## Your task
Starting at the top of the entries, restate word for word each line up to and including the one with "HSE06 hybrid DFT run on Sb₄Te₃".

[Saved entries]

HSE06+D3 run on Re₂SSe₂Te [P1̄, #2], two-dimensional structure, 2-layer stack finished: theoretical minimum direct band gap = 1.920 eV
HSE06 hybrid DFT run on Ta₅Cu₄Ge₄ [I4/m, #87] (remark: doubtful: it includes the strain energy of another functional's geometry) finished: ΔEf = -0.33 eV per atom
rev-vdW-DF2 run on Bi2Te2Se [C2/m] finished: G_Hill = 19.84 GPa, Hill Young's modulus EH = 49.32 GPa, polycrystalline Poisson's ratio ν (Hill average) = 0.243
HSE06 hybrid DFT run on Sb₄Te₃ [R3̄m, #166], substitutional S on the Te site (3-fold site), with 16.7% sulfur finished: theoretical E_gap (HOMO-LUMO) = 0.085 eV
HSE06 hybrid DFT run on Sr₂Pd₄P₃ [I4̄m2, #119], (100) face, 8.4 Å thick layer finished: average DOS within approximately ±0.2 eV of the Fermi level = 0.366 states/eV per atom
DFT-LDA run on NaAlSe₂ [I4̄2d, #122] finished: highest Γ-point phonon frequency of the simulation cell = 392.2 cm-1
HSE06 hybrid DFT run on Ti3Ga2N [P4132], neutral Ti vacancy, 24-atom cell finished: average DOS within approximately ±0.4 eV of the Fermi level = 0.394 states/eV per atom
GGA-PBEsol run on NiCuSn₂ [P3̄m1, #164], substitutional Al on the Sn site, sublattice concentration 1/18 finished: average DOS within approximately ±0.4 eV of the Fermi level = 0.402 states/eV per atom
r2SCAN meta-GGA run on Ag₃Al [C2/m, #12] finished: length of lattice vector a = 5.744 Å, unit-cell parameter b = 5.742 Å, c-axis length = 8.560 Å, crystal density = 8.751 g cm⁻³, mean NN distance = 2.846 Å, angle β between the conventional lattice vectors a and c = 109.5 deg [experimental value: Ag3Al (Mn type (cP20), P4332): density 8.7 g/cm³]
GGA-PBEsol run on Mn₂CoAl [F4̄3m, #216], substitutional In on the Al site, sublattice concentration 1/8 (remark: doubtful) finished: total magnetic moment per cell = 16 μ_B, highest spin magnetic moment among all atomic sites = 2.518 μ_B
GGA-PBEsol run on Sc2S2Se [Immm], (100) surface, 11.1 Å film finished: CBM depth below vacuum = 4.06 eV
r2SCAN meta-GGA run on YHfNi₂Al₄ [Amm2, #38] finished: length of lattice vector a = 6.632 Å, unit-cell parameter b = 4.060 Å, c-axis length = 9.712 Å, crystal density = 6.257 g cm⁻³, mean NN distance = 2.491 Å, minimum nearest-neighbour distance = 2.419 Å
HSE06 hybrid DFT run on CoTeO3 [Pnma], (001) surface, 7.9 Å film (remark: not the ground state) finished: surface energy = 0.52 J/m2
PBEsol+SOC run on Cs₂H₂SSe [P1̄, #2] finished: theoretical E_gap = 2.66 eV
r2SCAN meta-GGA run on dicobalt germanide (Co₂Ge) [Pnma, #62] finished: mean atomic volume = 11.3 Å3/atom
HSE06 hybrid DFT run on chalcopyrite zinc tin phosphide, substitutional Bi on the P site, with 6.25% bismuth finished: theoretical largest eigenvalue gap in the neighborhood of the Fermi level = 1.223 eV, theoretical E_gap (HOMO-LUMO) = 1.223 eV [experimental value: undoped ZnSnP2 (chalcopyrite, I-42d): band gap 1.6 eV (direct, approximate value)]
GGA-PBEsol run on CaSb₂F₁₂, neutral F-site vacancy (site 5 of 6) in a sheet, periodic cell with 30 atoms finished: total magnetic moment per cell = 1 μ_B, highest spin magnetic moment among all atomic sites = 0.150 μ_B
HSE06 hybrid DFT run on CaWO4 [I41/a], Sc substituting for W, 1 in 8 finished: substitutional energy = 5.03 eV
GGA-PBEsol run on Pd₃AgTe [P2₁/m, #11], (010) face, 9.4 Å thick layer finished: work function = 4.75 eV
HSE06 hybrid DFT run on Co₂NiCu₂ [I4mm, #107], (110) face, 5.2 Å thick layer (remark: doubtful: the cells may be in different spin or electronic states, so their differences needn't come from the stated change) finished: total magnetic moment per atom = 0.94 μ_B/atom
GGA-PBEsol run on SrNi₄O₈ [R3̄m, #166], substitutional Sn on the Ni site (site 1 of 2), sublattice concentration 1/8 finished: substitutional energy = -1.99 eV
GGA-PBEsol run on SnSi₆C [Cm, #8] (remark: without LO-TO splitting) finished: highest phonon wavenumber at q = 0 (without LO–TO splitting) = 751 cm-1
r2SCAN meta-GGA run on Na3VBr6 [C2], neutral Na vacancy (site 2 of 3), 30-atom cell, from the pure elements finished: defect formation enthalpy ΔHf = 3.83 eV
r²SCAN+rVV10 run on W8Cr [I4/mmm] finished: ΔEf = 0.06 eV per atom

## Problem solution
HSE06+D3 run on Re₂SSe₂Te [P1̄, #2], two-dimensional structure, 2-layer stack finished: theoretical minimum direct band gap = 1.920 eV
HSE06 hybrid DFT run on Ta₅Cu₄Ge₄ [I4/m, #87] (remark: doubtful: it includes the strain energy of another functional's geometry) finished: ΔEf = -0.33 eV per atom
rev-vdW-DF2 run on Bi2Te2Se [C2/m] finished: G_Hill = 19.84 GPa, Hill Young's modulus EH = 49.32 GPa, polycrystalline Poisson's ratio ν (Hill average) = 0.243
HSE06 hybrid DFT run on Sb₄Te₃ [R3̄m, #166], substitutional S on the Te site (3-fold site), with 16.7% sulfur finished: theoretical E_gap (HOMO-LUMO) = 0.085 eV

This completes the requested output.